> _WHAT IS NEEDED_
Output every record again so that it matches the original word for word.

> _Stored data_
◇ ◇ ◇ ◇ ◇

{"compound": "aqueous-phase scission of the silicon–tin bond in Si(OH)3-SnH3 (a molecular model for SiGeSn) by the HF2⁻ ion", "system": "explicit solvation by 3 further H2O, 1 mol dm⁻³ etchant, by an associative mechanism", "method": "ωB97M-V/SMD//B3LYP-D4", "remark": "this method missed its lab check", "electronic energy of the reactant complex relative to the isolated reactants [kJ/mol]": -62.0, "electronic energy ΔE of the first TS (formation of the silicon-fluorine bond) with the isolated reactants as zero [kJ/mol]": -31.7, "electronic energy change from the separated reactants to the first intermediate (adduct) [kJ/mol]": -47.2, "TS2 electronic energy (Si-Sn bond breaks, vs. free reactants) [kJ/mol]": -43.1, "electronic energy of the post-cleavage intermediate Int2 (new ligand on the central atom) relative to the separated-reactant asymptote [kJ/mol]": -91.8, "ΔE(TS3, H transfer) relative to isolated reactants [kJ/mol]": -70.5}
{"compound": "Zr-N scission by HCl at an oxidized Zr nitride surface (aqueous, cluster model ZrF3-NHZr(OH)3)", "system": "1 M pre-complexed etchant, +3 explicit H2O, new metal-ligand bond forms first", "method": "ωB97M-V/SMD//B3LYP-D4", "remark": "this method missed its lab check; includes the metal's uptake of water; the metal may hold too few waters; forms with a further bridge, which can be much lower, were left out", "electronic energy of the reactant complex relative to the isolated reactants [kJ/mol]": -254.5, "electronic energy ΔE of the first TS (formation of the zirconium-chlorine bond) with the isolated reactants as zero [kJ/mol]": -237.5, "reaction intermediate electronic energy (bond not yet cleaved, incoming 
According to r2SCAN+rVV10, the reaction O-H* + O-Zr(C5H5)(NMe2)2* → (O)2Zr(C5H5)(NMe2)* + HNMe2 (later ligand exchange; following O-H* + ZrCp(NMe2)3 → O-Zr(C5H5)(NMe2)2* + HNMe2; the grafted Zr is bonded to two O of the surface) on amorphous InGaZnO<sub>4</sub> with 6.9×10¹⁴ OH/cm² (1.16 nm² cell) (remark: one patch of a glass that a learned potential made) has a zero-point correction to the activation barrier of -0.11 eV.
According to r2SCAN+rVV10, the reaction O-Zr(NMe2)3* → O-ZrH(NMe2)2* + MeN=CH2 (β-hydride elimination; following O-H* + Zr(NMe2)4 → O-Zr(NMe2)3* + HNMe2; the grafted Zr is bonded to one O and one OH of the surface) on α-cristobalite SiO2(101) with 4.9 single silanols per nm² (1.63 nm² cell) has a zero-point correction to the activation barrier of -0.12 eV and a zero-point correction to the reaction energy (to the separated products) of -0.19 eV.
At the r2SCAN+rVV10 level, the ligand transfer F* + NbCl5 → Cl* + NbFCl4, which hands Cl to the added Al atom (originally bonded to 5 F) on defective α-AlF<sub>3</sub>(01-12) surface with one AlF<sub>3</sub> added as an ad-unit (1.92 nm² cell) shows a zero-point correction to the activation barrier (from the adsorbed state) of -0.02 eV, a zero-point correction to the transition-state energy (relative to the separated reactants) of 0.00 eV, a zero-point correction to the adsorption energy before reaction of 0.03 eV and a zero-point correction to the reaction energy (from the separated reactants to the separated products) of -0.01 eV.
According to r2SCAN+rVV10, the etch step (*Si)2(*SiH)SiH + MeOH(g) → (*Si)2(*SiH)Si(OCH3) + H2(g) (MeOH replacing H) on H-terminated Si(100)-(2×1), one H per dimer atom (1.18 nm² cell) has a zero-point correction to the activation barrier (from the adsorbed state) of -0.11 eV, a zero-point correction to the transition-state energy (relative to the separated reactants) of -0.08 eV, a zero-point correction to the adsorption energy before reaction of 0.03 eV and a zero-point correction to the reaction energy (from the separated reactants to the separated products) of -0.18 eV.
According to r2SCAN+rVV10, the reaction Si2H6(g) → Si2H5* + H* (dissociative adsorption) at the two atoms of one dimer (bare Si and bare Si) on clean Si(001)-2×1, with one C atom in the nearest like top site that isn't bonded to the site (2.36 nm² cell) has a zero-point correction to the activation barrier (from the adsorbed state) of -0.01 eV, a zero-point correction to the transition-state energy (relative to the separated reactants) of 0.01 eV, a zero-point correction to the adsorption energy before reaction of 0.02 eV and a zero-point correction to the reaction energy (from the separated reactants to the product) of 0.04 eV.
According to r2SCAN+rVV10, the etch step *IrBr + *Br → IrBr2(g) (the Ir is an adatom, and takes Br from the terrace) on Br-covered Ir(111) (1.0 Br atoms per nm² on the terrace) (1.02 nm² cell) (remark: the saddle may be that of another motion) has a zero-point correction to the activation barrier of -0.01 eV.
At the r2SCAN+rVV10 level, the etch step *Hf + *OH + HF(g) + HF(g) → *Hf-F + HF(g) + H2O(g) (HF turning OH into H2O, with a second HF as the proton's relay) on hydroxylated (-111) surface of monoclinic HfO<sub>2</sub>, with 2.3 terminal OH, 2.3 bridging OH and 2.3 H<sub>2</sub>O per nm² (1.31 nm² cell) (remark: the saddle covers only a later part of the step) shows a zero-point correction to the activation barrier (from the start of the path) of 0.00 eV and a zero-point correction to the transition-state energy (relative to the separated reactants) of 0.18 eV.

◇ ◇ ◇ ◇ ◇

> _RESULT_
{"compound": "aqueous-phase scission of the silicon–tin bond in Si(OH)3-SnH3 (a molecular model for SiGeSn) by the HF2⁻ ion", "system": "explicit solvation by 3 further H2O, 1 mol dm⁻³ etchant, by an associative mechanism", "method": "ωB97M-V/SMD//B3LYP-D4", "remark": "this method missed its lab check", "electronic energy of the reactant complex relative to the isolated reactants [kJ/mol]": -62.0, "electronic energy ΔE of the first TS (formation of the silicon-fluorine bond) with the isolated reactants as zero [kJ/mol]": -31.7, "electronic energy change from the separated reactants to the first intermediate (adduct) [kJ/mol]": -47.2, "TS2 electronic energy (Si-Sn bond breaks, vs. free reactants) [kJ/mol]": -43.1, "electronic energy of the post-cleavage intermediate Int2 (new ligand on the central atom) relative to the separated-reactant asymptote [kJ/mol]": -91.8, "ΔE(TS3, H transfer) relative to isolated reactants [kJ/mol]": -70.5}
{"compound": "Zr-N scission by HCl at an oxidized Zr nitride surface (aqueous, cluster model ZrF3-NHZr(OH)3)", "system": "1 M pre-complexed etchant, +3 explicit H2O, new metal-ligand bond forms first", "method": "ωB97M-V/SMD//B3LYP-D4", "remark": "this method missed its lab check; includes the metal's uptake of water; the metal may hold too few waters; forms with a further bridge, which can be much lower, were left out", "electronic energy of the reactant complex relative to the isolated reactants [kJ/mol]": -254.5, "electronic energy ΔE of the first TS (formation of the zirconium-chlorine bond) with the isolated reactants as zero [kJ/mol]": -237.5, "reaction intermediate electronic energy (bond not yet cleaved, incoming 
According to r2SCAN+rVV10, the reaction O-H* + O-Zr(C5H5)(NMe2)2* → (O)2Zr(C5H5)(NMe2)* + HNMe2 (later ligand exchange; following O-H* + ZrCp(NMe2)3 → O-Zr(C5H5)(NMe2)2* + HNMe2; the grafted Zr is bonded to two O of the surface) on amorphous InGaZnO<sub>4</sub> with 6.9×10¹⁴ OH/cm² (1.16 nm² cell) (remark: one patch of a glass that a learned potential made) has a zero-point correction to the activation barrier of -0.11 eV.
According to r2SCAN+rVV10, the reaction O-Zr(NMe2)3* → O-ZrH(NMe2)2* + MeN=CH2 (β-hydride elimination; following O-H* + Zr(NMe2)4 → O-Zr(NMe2)3* + HNMe2; the grafted Zr is bonded to one O and one OH of the surface) on α-cristobalite SiO2(101) with 4.9 single silanols per nm² (1.63 nm² cell) has a zero-point correction to the activation barrier of -0.12 eV and a zero-point correction to the reaction energy (to the separated products) of -0.19 eV.
At the r2SCAN+rVV10 level, the ligand transfer F* + NbCl5 → Cl* + NbFCl4, which hands Cl to the added Al atom (originally bonded to 5 F) on defective α-AlF<sub>3</sub>(01-12) surface with one AlF<sub>3</sub> added as an ad-unit (1.92 nm² cell) shows a zero-point correction to the activation barrier (from the adsorbed state) of -0.02 eV, a zero-point correction to the transition-state energy (relative to the separated reactants) of 0.00 eV, a zero-point correction to the adsorption energy before reaction of 0.03 eV and a zero-point correction to the reaction energy (from the separated reactants to the separated products) of -0.01 eV.
According to r2SCAN+rVV10, the etch step (*Si)2(*SiH)SiH + MeOH(g) → (*Si)2(*SiH)Si(OCH3) + H2(g) (MeOH replacing H) on H-terminated Si(100)-(2×1), one H per dimer atom (1.18 nm² cell) has a zero-point correction to the activation barrier (from the adsorbed state) of -0.11 eV, a zero-point correction to the transition-state energy (relative to the separated reactants) of -0.08 eV, a zero-point correction to the adsorption energy before reaction of 0.03 eV and a zero-point correction to the reaction energy (from the separated reactants to the separated products) of -0.18 eV.
According to r2SCAN+rVV10, the reaction Si2H6(g) → Si2H5* + H* (dissociative adsorption) at the two atoms of one dimer (bare Si and bare Si) on clean Si(001)-2×1, with one C atom in the nearest like top site that isn't bonded to the site (2.36 nm² cell) has a zero-point correction to the activation barrier (from the adsorbed state) of -0.01 eV, a zero-point correction to the transition-state energy (relative to the separated reactants) of 0.01 eV, a zero-point correction to the adsorption energy before reaction of 0.02 eV and a zero-point correction to the reaction energy (from the separated reactants to the product) of 0.04 eV.
According to r2SCAN+rVV10, the etch step *IrBr + *Br → IrBr2(g) (the Ir is an adatom, and takes Br from the terrace) on Br-covered Ir(111) (1.0 Br atoms per nm² on the terrace) (1.02 nm² cell) (remark: the saddle may be that of another motion) has a zero-point correction to the activation barrier of -0.01 eV.
At the r2SCAN+rVV10 level, the etch step *Hf + *OH + HF(g) + HF(g) → *Hf-F + HF(g) + H2O(g) (HF turning OH into H2O, with a second HF as the proton's relay) on hydroxylated (-111) surface of monoclinic HfO<sub>2</sub>, with 2.3 terminal OH, 2.3 bridging OH and 2.3 H<sub>2</sub>O per nm² (1.31 nm² cell) (remark: the saddle covers only a later part of the step) shows a zero-point correction to the activation barrier (from the start of the path) of 0.00 eV and a zero-point correction to the transition-state energy (relative to the separated reactants) of 0.18 eV.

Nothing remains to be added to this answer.